▸ **Problem to work on**
Reproduce all of the listing below without alteration.

▸ **Data below**
Simulation summary

We ran DFT (r2SCAN) on SrAg5Bi3 in Cmcm and found that its cell volume per atom is 25.6 Å^3/atom.

When LiMgSc5V2N8 in No. 156 is calculated with DFT (r2SCAN), the cell volume per atom is 10.5 Å^3/atom.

▸ **Response to the exercise**
Simulation summary

We ran DFT (r2SCAN) on SrAg5Bi3 in Cmcm and found that its cell volume per atom is 25.6 Å^3/atom.

When LiMgSc5V2N8 in No. 156 is calculated with DFT (r2SCAN), the cell volume per atom is 10.5 Å^3/atom.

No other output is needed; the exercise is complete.